AIM OF THE EXERCISE:
Below are the records; copy out every line that holds the word "tetragonal".

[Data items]
──────────

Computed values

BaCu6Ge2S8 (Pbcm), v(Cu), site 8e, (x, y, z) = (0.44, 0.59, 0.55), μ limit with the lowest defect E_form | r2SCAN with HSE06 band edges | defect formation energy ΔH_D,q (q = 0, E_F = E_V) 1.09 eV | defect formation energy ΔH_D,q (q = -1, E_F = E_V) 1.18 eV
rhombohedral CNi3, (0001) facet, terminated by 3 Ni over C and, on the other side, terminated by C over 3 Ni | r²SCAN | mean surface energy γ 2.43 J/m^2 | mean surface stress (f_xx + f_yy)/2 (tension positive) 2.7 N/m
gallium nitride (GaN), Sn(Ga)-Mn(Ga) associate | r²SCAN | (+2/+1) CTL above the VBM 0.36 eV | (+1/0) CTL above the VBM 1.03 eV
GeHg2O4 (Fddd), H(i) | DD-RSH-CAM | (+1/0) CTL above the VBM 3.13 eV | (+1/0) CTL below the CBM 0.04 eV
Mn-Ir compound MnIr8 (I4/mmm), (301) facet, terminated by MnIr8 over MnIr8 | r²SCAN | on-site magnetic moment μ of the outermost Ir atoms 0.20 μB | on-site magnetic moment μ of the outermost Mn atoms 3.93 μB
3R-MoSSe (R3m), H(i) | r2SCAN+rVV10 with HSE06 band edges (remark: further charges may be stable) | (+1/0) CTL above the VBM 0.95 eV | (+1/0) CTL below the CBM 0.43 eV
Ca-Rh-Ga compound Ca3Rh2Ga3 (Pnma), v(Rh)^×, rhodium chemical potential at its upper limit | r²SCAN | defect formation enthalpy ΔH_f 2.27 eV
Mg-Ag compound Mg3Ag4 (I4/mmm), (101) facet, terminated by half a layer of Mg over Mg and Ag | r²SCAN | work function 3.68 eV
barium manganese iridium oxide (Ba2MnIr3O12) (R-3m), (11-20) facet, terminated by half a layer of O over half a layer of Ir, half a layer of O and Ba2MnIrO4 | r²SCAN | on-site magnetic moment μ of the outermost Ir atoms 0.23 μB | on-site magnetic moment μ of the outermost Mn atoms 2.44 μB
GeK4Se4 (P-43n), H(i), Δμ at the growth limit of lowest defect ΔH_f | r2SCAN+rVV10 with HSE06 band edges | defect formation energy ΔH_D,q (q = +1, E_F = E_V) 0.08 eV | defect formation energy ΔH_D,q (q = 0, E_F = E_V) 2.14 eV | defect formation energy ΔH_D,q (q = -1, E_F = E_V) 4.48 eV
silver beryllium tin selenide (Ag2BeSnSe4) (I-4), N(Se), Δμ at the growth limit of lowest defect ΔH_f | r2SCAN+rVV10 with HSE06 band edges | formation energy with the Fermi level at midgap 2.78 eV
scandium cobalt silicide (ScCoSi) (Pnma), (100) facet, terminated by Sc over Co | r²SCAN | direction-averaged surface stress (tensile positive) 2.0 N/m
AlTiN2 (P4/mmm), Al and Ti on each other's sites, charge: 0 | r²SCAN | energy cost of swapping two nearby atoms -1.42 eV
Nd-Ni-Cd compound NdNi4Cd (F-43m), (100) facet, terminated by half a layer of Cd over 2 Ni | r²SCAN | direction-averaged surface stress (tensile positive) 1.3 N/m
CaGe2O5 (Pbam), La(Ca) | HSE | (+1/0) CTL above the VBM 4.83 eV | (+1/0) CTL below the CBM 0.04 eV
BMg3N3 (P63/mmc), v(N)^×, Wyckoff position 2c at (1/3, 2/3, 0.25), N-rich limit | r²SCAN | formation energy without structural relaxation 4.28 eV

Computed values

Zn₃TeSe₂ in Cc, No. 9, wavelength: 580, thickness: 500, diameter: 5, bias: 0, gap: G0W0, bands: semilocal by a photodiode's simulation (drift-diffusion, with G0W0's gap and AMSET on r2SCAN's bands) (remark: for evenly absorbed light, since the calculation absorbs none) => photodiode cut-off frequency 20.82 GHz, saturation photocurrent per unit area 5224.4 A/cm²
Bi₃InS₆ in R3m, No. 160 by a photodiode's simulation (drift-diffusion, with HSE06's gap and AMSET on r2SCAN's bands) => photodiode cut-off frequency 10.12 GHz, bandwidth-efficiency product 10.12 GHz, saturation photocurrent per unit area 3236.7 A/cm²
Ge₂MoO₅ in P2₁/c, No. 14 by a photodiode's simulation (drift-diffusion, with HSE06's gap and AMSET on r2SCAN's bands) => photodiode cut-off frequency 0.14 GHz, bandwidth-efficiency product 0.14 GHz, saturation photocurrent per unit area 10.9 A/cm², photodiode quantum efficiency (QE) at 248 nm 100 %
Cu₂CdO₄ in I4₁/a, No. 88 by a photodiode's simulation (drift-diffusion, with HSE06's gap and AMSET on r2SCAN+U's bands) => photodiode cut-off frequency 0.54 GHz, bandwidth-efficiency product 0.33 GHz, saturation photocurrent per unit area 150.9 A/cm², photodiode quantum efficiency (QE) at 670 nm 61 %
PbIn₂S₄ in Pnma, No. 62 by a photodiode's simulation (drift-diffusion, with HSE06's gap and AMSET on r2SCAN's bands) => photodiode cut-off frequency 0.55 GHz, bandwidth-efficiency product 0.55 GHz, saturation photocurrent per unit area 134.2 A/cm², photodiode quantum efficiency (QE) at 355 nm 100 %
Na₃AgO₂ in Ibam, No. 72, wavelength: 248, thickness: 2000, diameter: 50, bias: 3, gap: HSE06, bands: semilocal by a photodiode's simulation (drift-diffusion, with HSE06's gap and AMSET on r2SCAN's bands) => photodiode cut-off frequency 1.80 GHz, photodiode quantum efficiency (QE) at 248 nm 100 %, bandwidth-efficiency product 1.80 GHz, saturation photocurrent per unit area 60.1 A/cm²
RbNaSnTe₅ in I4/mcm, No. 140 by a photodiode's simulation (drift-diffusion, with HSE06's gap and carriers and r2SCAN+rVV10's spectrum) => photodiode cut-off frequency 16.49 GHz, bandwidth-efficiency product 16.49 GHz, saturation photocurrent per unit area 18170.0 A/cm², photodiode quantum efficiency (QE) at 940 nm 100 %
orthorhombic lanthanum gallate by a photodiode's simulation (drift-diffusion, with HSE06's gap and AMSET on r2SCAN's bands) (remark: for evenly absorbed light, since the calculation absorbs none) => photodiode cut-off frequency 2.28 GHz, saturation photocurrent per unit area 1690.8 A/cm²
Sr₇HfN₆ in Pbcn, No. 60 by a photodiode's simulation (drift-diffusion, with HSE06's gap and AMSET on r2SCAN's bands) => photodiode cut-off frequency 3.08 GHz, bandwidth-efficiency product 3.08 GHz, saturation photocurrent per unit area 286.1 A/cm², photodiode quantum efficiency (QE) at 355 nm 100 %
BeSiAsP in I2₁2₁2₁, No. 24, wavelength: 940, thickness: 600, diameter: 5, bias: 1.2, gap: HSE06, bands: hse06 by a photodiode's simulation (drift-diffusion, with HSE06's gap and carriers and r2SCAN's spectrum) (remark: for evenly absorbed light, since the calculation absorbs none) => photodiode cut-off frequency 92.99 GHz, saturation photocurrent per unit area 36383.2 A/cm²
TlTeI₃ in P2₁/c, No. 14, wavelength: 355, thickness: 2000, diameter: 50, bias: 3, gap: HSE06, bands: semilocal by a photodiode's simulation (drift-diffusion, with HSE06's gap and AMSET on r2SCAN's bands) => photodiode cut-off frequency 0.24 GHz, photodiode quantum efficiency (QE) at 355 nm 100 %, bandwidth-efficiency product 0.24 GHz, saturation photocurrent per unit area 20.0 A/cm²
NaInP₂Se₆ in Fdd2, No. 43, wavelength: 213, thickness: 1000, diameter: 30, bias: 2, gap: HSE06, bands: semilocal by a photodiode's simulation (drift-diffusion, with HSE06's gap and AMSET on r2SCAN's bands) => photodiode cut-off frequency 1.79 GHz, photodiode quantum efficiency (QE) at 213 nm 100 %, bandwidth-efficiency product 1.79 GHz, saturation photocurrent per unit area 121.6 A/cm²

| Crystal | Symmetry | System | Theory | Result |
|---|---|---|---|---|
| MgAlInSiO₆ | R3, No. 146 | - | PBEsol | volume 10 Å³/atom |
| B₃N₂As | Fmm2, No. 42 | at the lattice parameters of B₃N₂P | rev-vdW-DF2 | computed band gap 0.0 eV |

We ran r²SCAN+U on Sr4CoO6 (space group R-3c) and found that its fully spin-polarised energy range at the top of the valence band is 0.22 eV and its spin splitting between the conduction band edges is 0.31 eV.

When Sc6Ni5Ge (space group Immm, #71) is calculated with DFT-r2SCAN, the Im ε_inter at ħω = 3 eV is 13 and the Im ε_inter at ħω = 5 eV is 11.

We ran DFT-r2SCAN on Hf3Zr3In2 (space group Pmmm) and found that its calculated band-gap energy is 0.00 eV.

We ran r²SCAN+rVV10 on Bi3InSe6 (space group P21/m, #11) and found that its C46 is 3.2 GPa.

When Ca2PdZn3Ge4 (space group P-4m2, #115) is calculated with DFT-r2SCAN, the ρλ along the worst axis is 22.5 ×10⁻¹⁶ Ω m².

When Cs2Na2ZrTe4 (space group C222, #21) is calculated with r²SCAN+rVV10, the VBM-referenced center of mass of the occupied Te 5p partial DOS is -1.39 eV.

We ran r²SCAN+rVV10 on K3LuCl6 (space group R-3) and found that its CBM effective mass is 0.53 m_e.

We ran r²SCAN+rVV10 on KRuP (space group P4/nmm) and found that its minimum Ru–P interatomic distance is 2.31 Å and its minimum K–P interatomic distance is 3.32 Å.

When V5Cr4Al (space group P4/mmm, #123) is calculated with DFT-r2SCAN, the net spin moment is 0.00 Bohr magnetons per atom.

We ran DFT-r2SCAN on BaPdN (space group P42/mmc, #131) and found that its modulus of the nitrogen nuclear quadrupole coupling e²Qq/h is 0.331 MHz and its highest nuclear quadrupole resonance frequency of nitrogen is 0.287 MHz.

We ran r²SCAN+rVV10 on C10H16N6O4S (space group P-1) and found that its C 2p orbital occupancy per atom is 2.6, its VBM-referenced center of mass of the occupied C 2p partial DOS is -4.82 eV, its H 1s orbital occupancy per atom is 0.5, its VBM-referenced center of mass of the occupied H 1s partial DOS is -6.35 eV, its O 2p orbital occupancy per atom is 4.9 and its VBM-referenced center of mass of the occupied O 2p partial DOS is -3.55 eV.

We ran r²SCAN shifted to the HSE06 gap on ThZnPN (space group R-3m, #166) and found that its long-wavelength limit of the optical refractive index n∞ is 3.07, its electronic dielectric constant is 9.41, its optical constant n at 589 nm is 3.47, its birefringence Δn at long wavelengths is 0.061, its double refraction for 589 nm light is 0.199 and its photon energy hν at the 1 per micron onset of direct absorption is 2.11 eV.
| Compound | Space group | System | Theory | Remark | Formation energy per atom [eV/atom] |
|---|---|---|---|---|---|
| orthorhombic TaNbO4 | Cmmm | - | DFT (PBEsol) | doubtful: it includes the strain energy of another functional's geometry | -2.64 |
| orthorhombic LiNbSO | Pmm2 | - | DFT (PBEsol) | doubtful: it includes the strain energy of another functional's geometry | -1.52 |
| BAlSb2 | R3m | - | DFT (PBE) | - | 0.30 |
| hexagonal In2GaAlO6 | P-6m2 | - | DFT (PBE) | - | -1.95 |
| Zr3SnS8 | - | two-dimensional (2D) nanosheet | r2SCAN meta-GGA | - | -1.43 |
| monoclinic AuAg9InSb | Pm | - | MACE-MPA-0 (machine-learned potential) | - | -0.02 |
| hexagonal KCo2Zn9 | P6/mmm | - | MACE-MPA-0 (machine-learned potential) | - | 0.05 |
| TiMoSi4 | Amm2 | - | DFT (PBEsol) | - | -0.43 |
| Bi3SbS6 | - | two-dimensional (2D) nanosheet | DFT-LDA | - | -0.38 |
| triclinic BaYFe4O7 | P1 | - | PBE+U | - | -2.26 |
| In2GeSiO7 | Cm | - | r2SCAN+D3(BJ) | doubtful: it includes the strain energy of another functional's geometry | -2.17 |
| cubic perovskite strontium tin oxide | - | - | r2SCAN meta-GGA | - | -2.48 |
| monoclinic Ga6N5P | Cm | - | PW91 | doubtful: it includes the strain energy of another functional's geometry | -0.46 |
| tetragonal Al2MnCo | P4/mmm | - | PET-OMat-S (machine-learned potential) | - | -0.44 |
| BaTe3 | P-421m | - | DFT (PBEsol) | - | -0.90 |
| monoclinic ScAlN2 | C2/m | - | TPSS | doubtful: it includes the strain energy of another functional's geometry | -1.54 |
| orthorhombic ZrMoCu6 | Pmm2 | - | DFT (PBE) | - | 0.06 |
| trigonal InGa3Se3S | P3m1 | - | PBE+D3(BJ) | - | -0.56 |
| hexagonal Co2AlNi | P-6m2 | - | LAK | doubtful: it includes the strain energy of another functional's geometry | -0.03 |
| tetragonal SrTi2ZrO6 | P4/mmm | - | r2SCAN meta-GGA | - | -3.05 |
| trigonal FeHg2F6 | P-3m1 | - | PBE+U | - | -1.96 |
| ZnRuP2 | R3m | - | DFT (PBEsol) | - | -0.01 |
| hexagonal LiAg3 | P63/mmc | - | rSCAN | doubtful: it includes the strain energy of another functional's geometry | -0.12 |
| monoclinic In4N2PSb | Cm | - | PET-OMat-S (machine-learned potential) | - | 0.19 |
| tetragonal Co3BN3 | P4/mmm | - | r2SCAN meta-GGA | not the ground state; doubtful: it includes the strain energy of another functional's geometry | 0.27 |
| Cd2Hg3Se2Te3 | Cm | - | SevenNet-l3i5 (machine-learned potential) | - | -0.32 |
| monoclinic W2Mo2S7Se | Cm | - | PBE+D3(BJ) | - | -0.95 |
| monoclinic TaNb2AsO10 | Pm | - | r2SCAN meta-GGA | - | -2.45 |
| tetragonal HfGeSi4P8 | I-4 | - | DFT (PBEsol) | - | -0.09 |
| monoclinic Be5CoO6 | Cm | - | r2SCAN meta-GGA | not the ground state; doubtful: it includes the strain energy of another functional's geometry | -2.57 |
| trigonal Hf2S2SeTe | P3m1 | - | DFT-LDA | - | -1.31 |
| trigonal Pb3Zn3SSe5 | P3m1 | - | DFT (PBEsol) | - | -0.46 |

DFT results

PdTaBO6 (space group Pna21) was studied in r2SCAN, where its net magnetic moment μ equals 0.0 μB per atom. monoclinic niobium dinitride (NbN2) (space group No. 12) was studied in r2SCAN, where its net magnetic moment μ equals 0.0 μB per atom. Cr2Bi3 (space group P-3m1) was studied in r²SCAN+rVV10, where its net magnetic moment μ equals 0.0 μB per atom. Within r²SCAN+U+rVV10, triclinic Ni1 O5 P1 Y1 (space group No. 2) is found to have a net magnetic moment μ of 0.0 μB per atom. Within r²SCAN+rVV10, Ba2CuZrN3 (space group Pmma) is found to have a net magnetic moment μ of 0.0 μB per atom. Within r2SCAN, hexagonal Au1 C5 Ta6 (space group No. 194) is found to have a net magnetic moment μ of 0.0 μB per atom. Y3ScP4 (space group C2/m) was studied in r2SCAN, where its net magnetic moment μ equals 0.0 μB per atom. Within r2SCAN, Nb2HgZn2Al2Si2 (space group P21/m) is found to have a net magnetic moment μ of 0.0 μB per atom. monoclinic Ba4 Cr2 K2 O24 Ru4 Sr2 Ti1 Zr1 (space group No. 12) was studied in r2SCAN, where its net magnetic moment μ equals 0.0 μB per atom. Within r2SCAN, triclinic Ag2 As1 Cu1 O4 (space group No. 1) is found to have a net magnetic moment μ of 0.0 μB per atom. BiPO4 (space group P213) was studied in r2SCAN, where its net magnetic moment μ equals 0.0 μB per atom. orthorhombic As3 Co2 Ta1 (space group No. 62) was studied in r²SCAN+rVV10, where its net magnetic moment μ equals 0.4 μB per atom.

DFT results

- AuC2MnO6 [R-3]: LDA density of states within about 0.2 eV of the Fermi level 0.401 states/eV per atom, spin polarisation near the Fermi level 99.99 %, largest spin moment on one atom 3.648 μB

──────────

ANSWER TO THIS TASK:
| tetragonal Al2MnCo | P4/mmm | - | PET-OMat-S (machine-learned potential) | - | -0.44 |
| tetragonal SrTi2ZrO6 | P4/mmm | - | r2SCAN meta-GGA | - | -3.05 |
| tetragonal Co3BN3 | P4/mmm | - | r2SCAN meta-GGA | not the ground state; doubtful: it includes the strain energy of another functional's geometry | 0.27 |
| tetragonal HfGeSi4P8 | I-4 | - | DFT (PBEsol) | - | -0.09 |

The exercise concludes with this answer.